• [EXERCISE REQUIREMENTS]: From the data that follows, print exactly the lines starting at the one containing "Task: estimate the ML-r2SCAN+U+rVV10" and ending at the one containing "SrBeO2 (Cm, #8)?"; include both of them and nothing more.

• [RECORDS PROVIDED]:

★ ★ ★ ★ ★ ★ ★

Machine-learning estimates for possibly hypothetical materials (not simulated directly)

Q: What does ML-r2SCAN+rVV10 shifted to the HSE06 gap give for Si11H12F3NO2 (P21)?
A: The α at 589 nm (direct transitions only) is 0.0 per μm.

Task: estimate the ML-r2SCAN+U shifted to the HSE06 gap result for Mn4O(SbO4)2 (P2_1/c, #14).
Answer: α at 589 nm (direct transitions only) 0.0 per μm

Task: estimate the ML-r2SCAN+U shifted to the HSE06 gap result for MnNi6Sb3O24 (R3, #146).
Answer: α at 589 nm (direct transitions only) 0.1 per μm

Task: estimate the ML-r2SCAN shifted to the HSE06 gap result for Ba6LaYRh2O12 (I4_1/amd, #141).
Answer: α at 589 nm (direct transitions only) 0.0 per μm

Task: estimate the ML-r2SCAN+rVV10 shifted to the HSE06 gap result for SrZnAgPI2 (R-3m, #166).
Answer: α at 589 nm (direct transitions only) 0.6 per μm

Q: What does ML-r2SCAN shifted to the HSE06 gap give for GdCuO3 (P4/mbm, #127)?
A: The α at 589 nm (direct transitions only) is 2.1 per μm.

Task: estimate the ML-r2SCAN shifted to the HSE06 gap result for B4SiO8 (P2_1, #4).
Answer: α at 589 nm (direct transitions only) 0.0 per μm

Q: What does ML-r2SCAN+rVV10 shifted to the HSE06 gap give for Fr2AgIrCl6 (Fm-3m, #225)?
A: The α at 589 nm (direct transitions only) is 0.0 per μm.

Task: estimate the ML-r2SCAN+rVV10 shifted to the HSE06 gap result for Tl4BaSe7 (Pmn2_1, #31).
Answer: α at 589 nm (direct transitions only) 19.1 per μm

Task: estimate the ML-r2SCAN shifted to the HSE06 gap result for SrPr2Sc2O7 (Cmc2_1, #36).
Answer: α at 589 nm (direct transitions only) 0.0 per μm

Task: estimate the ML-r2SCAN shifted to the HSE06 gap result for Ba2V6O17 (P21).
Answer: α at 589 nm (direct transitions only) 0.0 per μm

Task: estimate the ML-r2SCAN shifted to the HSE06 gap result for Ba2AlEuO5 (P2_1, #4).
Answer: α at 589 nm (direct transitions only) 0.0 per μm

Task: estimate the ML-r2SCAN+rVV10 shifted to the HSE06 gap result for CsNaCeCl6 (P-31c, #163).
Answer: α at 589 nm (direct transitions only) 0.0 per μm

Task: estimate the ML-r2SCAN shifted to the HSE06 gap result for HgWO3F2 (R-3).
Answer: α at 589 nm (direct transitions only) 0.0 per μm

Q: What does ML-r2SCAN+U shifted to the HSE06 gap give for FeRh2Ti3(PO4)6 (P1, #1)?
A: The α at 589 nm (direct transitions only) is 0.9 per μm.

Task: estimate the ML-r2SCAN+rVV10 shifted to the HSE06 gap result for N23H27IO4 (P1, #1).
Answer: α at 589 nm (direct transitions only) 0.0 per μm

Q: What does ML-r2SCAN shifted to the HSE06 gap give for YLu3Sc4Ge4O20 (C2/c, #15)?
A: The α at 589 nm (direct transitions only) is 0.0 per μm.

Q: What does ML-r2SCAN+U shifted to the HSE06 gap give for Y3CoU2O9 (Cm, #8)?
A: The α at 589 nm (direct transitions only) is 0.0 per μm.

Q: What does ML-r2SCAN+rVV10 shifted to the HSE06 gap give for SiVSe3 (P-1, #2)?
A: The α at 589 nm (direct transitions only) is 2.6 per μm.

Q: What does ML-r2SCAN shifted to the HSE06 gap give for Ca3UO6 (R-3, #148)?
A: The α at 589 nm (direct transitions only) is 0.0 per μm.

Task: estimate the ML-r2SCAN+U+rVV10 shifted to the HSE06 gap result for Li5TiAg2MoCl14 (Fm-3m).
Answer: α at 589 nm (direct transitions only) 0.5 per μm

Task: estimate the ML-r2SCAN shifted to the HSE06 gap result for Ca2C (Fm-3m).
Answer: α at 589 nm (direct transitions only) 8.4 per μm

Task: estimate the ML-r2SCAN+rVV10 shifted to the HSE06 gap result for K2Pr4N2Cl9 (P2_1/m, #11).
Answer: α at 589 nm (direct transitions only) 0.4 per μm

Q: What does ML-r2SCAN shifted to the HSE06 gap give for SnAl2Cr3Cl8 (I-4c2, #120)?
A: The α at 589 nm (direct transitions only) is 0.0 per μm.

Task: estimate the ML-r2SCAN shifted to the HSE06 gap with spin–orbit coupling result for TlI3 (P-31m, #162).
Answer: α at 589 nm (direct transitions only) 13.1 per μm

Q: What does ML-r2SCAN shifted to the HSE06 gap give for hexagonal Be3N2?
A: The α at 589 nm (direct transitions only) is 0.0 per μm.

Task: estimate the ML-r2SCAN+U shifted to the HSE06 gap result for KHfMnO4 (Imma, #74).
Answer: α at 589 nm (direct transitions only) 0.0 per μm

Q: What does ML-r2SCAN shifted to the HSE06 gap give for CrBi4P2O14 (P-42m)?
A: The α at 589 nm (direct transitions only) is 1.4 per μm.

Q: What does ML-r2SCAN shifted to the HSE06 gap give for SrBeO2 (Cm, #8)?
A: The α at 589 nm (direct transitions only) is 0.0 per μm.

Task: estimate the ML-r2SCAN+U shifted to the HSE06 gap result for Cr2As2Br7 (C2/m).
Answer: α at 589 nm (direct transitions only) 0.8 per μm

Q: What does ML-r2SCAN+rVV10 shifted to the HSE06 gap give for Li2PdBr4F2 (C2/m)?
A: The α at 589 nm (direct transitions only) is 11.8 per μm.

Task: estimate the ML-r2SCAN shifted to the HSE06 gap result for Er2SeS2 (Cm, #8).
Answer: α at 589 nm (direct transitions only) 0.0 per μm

★ ★ ★ ★ ★ ★ ★

• [SOLUTION TO THE EXERCISE]:
Task: estimate the ML-r2SCAN+U+rVV10 shifted to the HSE06 gap result for Li5TiAg2MoCl14 (Fm-3m).
Answer: α at 589 nm (direct transitions only) 0.5 per μm

Task: estimate the ML-r2SCAN shifted to the HSE06 gap result for Ca2C (Fm-3m).
Answer: α at 589 nm (direct transitions only) 8.4 per μm

Task: estimate the ML-r2SCAN+rVV10 shifted to the HSE06 gap result for K2Pr4N2Cl9 (P2_1/m, #11).
Answer: α at 589 nm (direct transitions only) 0.4 per μm

Q: What does ML-r2SCAN shifted to the HSE06 gap give for SnAl2Cr3Cl8 (I-4c2, #120)?
A: The α at 589 nm (direct transitions only) is 0.0 per μm.

Task: estimate the ML-r2SCAN shifted to the HSE06 gap with spin–orbit coupling result for TlI3 (P-31m, #162).
Answer: α at 589 nm (direct transitions only) 13.1 per μm

Q: What does ML-r2SCAN shifted to the HSE06 gap give for hexagonal Be3N2?
A: The α at 589 nm (direct transitions only) is 0.0 per μm.

Task: estimate the ML-r2SCAN+U shifted to the HSE06 gap result for KHfMnO4 (Imma, #74).
Answer: α at 589 nm (direct transitions only) 0.0 per μm

Q: What does ML-r2SCAN shifted to the HSE06 gap give for CrBi4P2O14 (P-42m)?
A: The α at 589 nm (direct transitions only) is 1.4 per μm.

Q: What does ML-r2SCAN shifted to the HSE06 gap give for SrBeO2 (Cm, #8)?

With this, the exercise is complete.